#### Your goal:
Pull each line containing "Cmcm" from the data.

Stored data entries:

=====

{"formula": "Fm-3m CoSi2(111) on P63mc InN(10-10)", "xc": "ML-r2SCAN+rVV10", "remark": "this method failed a lab check", "work of separation [J/m²]": 2.50}
{"formula": "NaAlF4(010) (Cmcm)/Ca3Ti2O7(100) (Cmc2_1)", "xc": "ML-r2SCAN+rVV10", "remark": "this method failed a lab check", "work of separation [J/m²]": 0.68}
{"formula": "CoGa(110) (Pm-3m)/Nb3Se4(10-10) (P6_3/m)", "xc": "ML-r2SCAN+rVV10", "remark": "this method failed a lab check", "work of separation [J/m²]": 1.61}
{"formula": "PtSi(100) (Pnma)/GdTaO4(001) (P2/c)", "xc": "ML-r2SCAN+rVV10", "remark": "this method failed a lab check", "work of separation [J/m²]": 1.29}
{"formula": "Na(110) (Im-3m)/Cu15Si4(110) (I-43d)", "xc": "ML-r2SCAN+rVV10", "remark": "this method failed a lab check", "work of separation [J/m²]": 1.43}
{"formula": "TiAlN2(001) (P4/mmm) [rock salt (100)]/GeSb2Te4(0001) (R-3m)", "xc": "ML-r2SCAN+rVV10", "remark": "this method failed a lab check", "work of separation [J/m²]": 1.00}
{"formula": "YPt2(111) (Fd-3m)/GeTe(110) (Fm-3m)", "xc": "ML-r2SCAN+rVV10", "remark": "this method failed a lab check", "work of separation [J/m²]": 2.22}
{"formula": "Tl2BeF4(001) (Pnma)/CeO2(111) (Fm-3m)", "xc": "ML-r2SCAN+rVV10", "remark": "this method failed a lab check", "work of separation [J/m²]": 0.54}
{"formula": "Sr3Sn2O7(100) (Cmcm)/Ti3InN(100) (Pm-3m)", "xc": "ML-r2SCAN+rVV10", "remark": "this method failed a lab check", "work of separation [J/m²]": 2.40}
{"formula": "YAg(111) (Pm-3m)/Ga2O3(100) (C2/m)", "xc": "ML-r2SCAN+rVV10", "remark": "this method failed a lab check", "work of separation [J/m²]": 2.13}
{"formula": "NaMgF3(010) (Pnma)/4H SiC(10-10)", "xc": "ML-r2SCAN+rVV10", "remark": "this method failed a lab check", "work of separation [J/m²]": 1.22}
{"formula": "LaPt2(100) (Fd-3m)/CuInSe2(103) (I-42d)", "xc": "ML-r2SCAN+rVV10", "remark": "this method failed a lab check", "work of separation [J/m²]": 2.11}
{"formula": "WP2(010) (Cmc2_1)/Ge(111) (Fd-3m), lattice match 3", "xc": "ML-r2SCAN+rVV10", "remark": "this method failed a lab check", "work of separation [J/m²]": 1.55}
{"formula": "B4C(010) (Cm)/Cu3NbS4(110) (P-43m)", "xc": "ML-r2SCAN+rVV10", "remark": "this method failed a lab check", "work of separation [J/m²]": 2.01}
{"formula": "Fm-3m Al(110) on Fd-3m SrPd2(100)", "xc": "ML-r2SCAN+rVV10", "remark": "this method failed a lab check", "work of separation [J/m²]": 2.88}
{"formula": "Mg2Ge(111) (Fm-3m)/CaZn2P2(0001) (P-3m1)", "xc": "ML-r2SCAN+rVV10", "remark": "this method failed a lab check", "work of separation [J/m²]": 0.94}
{"formula": "Ti3InN(100) (Pm-3m)/MgAu(111) (Pm-3m)", "xc": "ML-r2SCAN+rVV10", "remark": "this method failed a lab check", "work of separation [J/m²]": 2.45}
{"formula": "Ag(111) (Fm-3m)/CaMoO4(101) (I4_1/a)", "xc": "ML-r2SCAN+rVV10", "remark": "this method failed a lab check", "work of separation [J/m²]": 0.51}
{"formula": "PrSF(001) (P4/nmm)/CdTe(110) (F-43m)", "xc": "ML-r2SCAN+rVV10", "remark": "this method failed a lab check", "work of separation [J/m²]": 0.30}
{"formula": "BaO(100) (Fm-3m)/Y2SiO5(11-1) (C2/c)", "xc": "ML-r2SCAN+rVV10", "remark": "this method failed a lab check", "work of separation [J/m²]": 1.09}
{"formula": "P4/mmm MnPt(101) on Fm-3m Cu(111)", "xc": "ML-r2SCAN+rVV10", "remark": "this method failed a lab check", "work of separation [J/m²]": 3.50}
{"formula": "P3121 GeO2(10-10) on Pnma Sr3GeO(100)", "xc": "ML-r2SCAN+rVV10", "remark": "this method failed a lab check", "work of separation [J/m²]": 2.79}
{"formula": "FeAl6(100) (Cmcm)/SrMoO4(101) (I4_1/a)", "xc": "ML-r2SCAN+rVV10", "remark": "this method failed a lab check", "work of separation [J/m²]": 0.96}
{"formula": "R-3m NaInS2(10-14) on Pnma YAlO3(100)", "xc": "ML-r2SCAN+rVV10", "remark": "this method failed a lab check", "work of separation [J/m²]": 0.86}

=====

#### Solution:
{"formula": "NaAlF4(010) (Cmcm)/Ca3Ti2O7(100) (Cmc2_1)", "xc": "ML-r2SCAN+rVV10", "remark": "this method failed a lab check", "work of separation [J/m²]": 0.68}
{"formula": "Sr3Sn2O7(100) (Cmcm)/Ti3InN(100) (Pm-3m)", "xc": "ML-r2SCAN+rVV10", "remark": "this method failed a lab check", "work of separation [J/m²]": 2.40}
{"formula": "FeAl6(100) (Cmcm)/SrMoO4(101) (I4_1/a)", "xc": "ML-r2SCAN+rVV10", "remark": "this method failed a lab check", "work of separation [J/m²]": 0.96}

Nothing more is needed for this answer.